▶ ABOUT THIS EXERCISE
Only the lines with "site" in the entries below belong in the answer; please copy them.

▶ Stored items

----------

DFT results

| formula | symmetry | case | functional | remark | result |
|---|---|---|---|---|---|
| Mo | Im-3m, #229 | substitutional bromine atom (Br(Mo)) | DFT (r2SCAN) | - | relaxation volume in a 216-site supercell 1.6 Å³; minimum interatomic distance between the defect atom and Mo 2.75 angstrom; net atomic charge of the Br defect atom from Bader analysis -0.71 e |
| IrAl | Pm-3m, #221 | nitrogen interstitial (N(i)), another low site, N next to 4 Al and 2 Ir, 1.50 Å from the nearest ideal Ir site | DFT (r2SCAN) | the real crystal is probably full of vacancies, unlike this ideal one; rough, from a coarse k-mesh | V_rel 10.4 Å³ |
| C54 TiSi2 | Fddd | S on Si's site | DFT (r2SCAN) | not checked against measurements | V_rel -0.7 Å³; strain derivative of the formation energy under tensile biaxial strain in the (001) plane 2 meV/%; dE_f/dε (uniaxial stress ∥ [100], tensile ε > 0) 2 meV/% |
| 4H-SiC | - | fluorine–vacancy complex (F(C)–Va(C)), in its lowest form at each charge | hybrid DFT (HSE06) | not checked against measurements | defect relaxation volume for q = 0 3.9 Å³; biaxial strain coefficient of the formation energy, (001) plane, tensile strain positive, charge state q = 0 -65 meV/%; minimum ∂E_form/∂ε over orientations, uniaxial tension along [100] with lateral relaxation, charge state 0 -126 meV/%; maximum ∂E_form/∂ε over orientations, uniaxial tension along [100] with lateral relaxation, charge state 0 47 meV/% |
| 2H-AlN | - | boron–nitrogen complex (B(Al)–N(i)), in its lowest form at each charge | hybrid DFT (HSE06) | the spin is unsure; not checked against measurements | trace of the relaxation volume tensor for q = +1, EF at the VBM 1.1 Å³; relaxation volume in charge state +1 with the Fermi level at the conduction band minimum 8.1 Å³; slope of defect formation energy vs. (001) biaxial tensile strain, charge state +1, Fermi level at VBM 17 meV/%; dE_f/dε for uniaxial stress ∥ [100] (ε > 0 in tension, q = +1, EF = E_VBM, min. over orientations) -38 meV/%; formation energy change per unit tensile strain under [100] uniaxial stress, highest value over orientations, q = +1, EF at the valence band maximum 95 meV/% |
| monoclinic Ga2O3 | - | bismuth incorporated on the gallium sublattice (Bi(Ga)), in its lowest form at each charge | DFT (r2SCAN) | not checked against measurements | trace of the relaxation volume tensor for q = +2, EF at the VBM 10.7 Å³; relaxation volume in charge state +2 with the Fermi level at the conduction band minimum 25.2 Å³; slope of defect formation energy vs. (001) biaxial tensile strain, charge state +2, Fermi level at VBM -159 meV/%; dE^f/dε under [100] uniaxial tension, charge state +2, EF = EV -11 meV/% |
| β-NiAl | - | copper incorporated on the nickel sublattice (Cu(Ni)) | DFT (r2SCAN) | not checked against measurements | V_rel 2.0 Å³; strain derivative of the formation energy under tensile biaxial strain in the (001) plane -16 meV/%; dE_f/dε (uniaxial stress ∥ [100], tensile ε > 0) -5 meV/% |
| c-BN | - | hydrogen interstitial (H(i)), in the lowest form on its migration path | DFT (r2SCAN) | not checked against measurements | trace of the relaxation volume tensor for q = -1, EF at the VBM 4.7 Å³; relaxation volume in charge state -1 with the Fermi level at the conduction band minimum 4.1 Å³ |
| wurtzite GaN | - | copper incorporated on the gallium sublattice (Cu(Ga)), in its lowest form at each charge | hybrid DFT (HSE06) | not checked against measurements | defect relaxation volume for q = 0 0.3 Å³; biaxial strain coefficient of the formation energy, (001) plane, tensile strain positive, charge state q = 0 -33 meV/%; minimum ∂E_form/∂ε over orientations, uniaxial tension along [100] with lateral relaxation, charge state 0 -49 meV/%; maximum ∂E_form/∂ε over orientations, uniaxial tension along [100] with lateral relaxation, charge state 0 8 meV/% |
| rutile SnO2 | P42/mnm, #136 | indium–hydrogen complex (In(Sn)–H(i)), in its lowest form at each charge | DD-r²SCAN | not checked against measurements | trace of the relaxation volume tensor for q = +1, EF at the VBM 7.1 Å³; relaxation volume in charge state +1 with the Fermi level at the conduction band minimum 15.7 Å³ |
| diamond cubic Si | - | indium-vacancy complex (In(Si)–Va(Si)), in its lowest form at each charge | DD-r²SCAN | - | defect relaxation volume for q = 0 -11.7 Å³; (dE_f/dε_∥)_min over orientations, (001) biaxial strain, tension positive, q = 0 83 meV/%; max. slope of formation energy vs. (001) biaxial tensile strain across orientational variants of the defect, charge 0 109 meV/%; minimum ∂E_form/∂ε over orientations, uniaxial tension along [110] with lateral relaxation, charge state 0 -27 meV/%; maximum ∂E_form/∂ε over orientations, uniaxial tension along [110] with lateral relaxation, charge state 0 104 meV/% |
| zinc-blende ZnS | F-43m | O on S's site next to a vacancy of S, in the lowest form on its migration path | DFT-PBEsol | not checked against measurements | trace of the relaxation volume tensor for q = +2, EF at the VBM 3.1 Å³; relaxation volume in charge state +2 with the Fermi level at the conduction band minimum 20.6 Å³ |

----------

▶ TASK OUTPUT
| Mo | Im-3m, #229 | substitutional bromine atom (Br(Mo)) | DFT (r2SCAN) | - | relaxation volume in a 216-site supercell 1.6 Å³; minimum interatomic distance between the defect atom and Mo 2.75 angstrom; net atomic charge of the Br defect atom from Bader analysis -0.71 e |
| IrAl | Pm-3m, #221 | nitrogen interstitial (N(i)), another low site, N next to 4 Al and 2 Ir, 1.50 Å from the nearest ideal Ir site | DFT (r2SCAN) | the real crystal is probably full of vacancies, unlike this ideal one; rough, from a coarse k-mesh | V_rel 10.4 Å³ |
| C54 TiSi2 | Fddd | S on Si's site | DFT (r2SCAN) | not checked against measurements | V_rel -0.7 Å³; strain derivative of the formation energy under tensile biaxial strain in the (001) plane 2 meV/%; dE_f/dε (uniaxial stress ∥ [100], tensile ε > 0) 2 meV/% |
| zinc-blende ZnS | F-43m | O on S's site next to a vacancy of S, in the lowest form on its migration path | DFT-PBEsol | not checked against measurements | trace of the relaxation volume tensor for q = +2, EF at the VBM 3.1 Å³; relaxation volume in charge state +2 with the Fermi level at the conduction band minimum 20.6 Å³ |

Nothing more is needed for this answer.